Exercise directions —
What follows is a listing to be transcribed exactly.

Source material —

+===+

Computed values

compound & system & functional & remark & O K-edge absorption threshold (taken at a cross-section of 0.25 Mb) [eV] & centroid energy of the O K-edge absorption spectrum between 528 and 548 eV [eV] & 1st peak energy in O K-XANES (of 3 peaks) [eV] & energy of the 2nd of 3 peaks in the O K-edge XANES [eV] & photon energy at the 3rd of 3 O K-edge absorption maxima [eV] \\
\hline
amorphous InGaZnO₄ (a-InGaZnO₄) & O atom (neighbours Ga at 1.99 Å (which has 5 O), In at 2.12 Å (6 O), In at 2.19 Å (6 O), In at 2.19 Å (6 O)), non-defective cell, melt-quench realization 6, spectrum broadened by 1 eV, photon energies calibrated using the experimental ZnO peak & r2SCAN with half a core hole & such values missed their lab check; a learned potential made the glass & 532.25 & 538.90 & 534.5 & 538.8 & 540.8 \\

+===+

Response for this exercise —
Computed values

compound & system & functional & remark & O K-edge absorption threshold (taken at a cross-section of 0.25 Mb) [eV] & centroid energy of the O K-edge absorption spectrum between 528 and 548 eV [eV] & 1st peak energy in O K-XANES (of 3 peaks) [eV] & energy of the 2nd of 3 peaks in the O K-edge XANES [eV] & photon energy at the 3rd of 3 O K-edge absorption maxima [eV] \\
\hline
amorphous InGaZnO₄ (a-InGaZnO₄) & O atom (neighbours Ga at 1.99 Å (which has 5 O), In at 2.12 Å (6 O), In at 2.19 Å (6 O), In at 2.19 Å (6 O)), non-defective cell, melt-quench realization 6, spectrum broadened by 1 eV, photon energies calibrated using the experimental ZnO peak & r2SCAN with half a core hole & such values missed their lab check; a learned potential made the glass & 532.25 & 538.90 & 534.5 & 538.8 & 540.8 \\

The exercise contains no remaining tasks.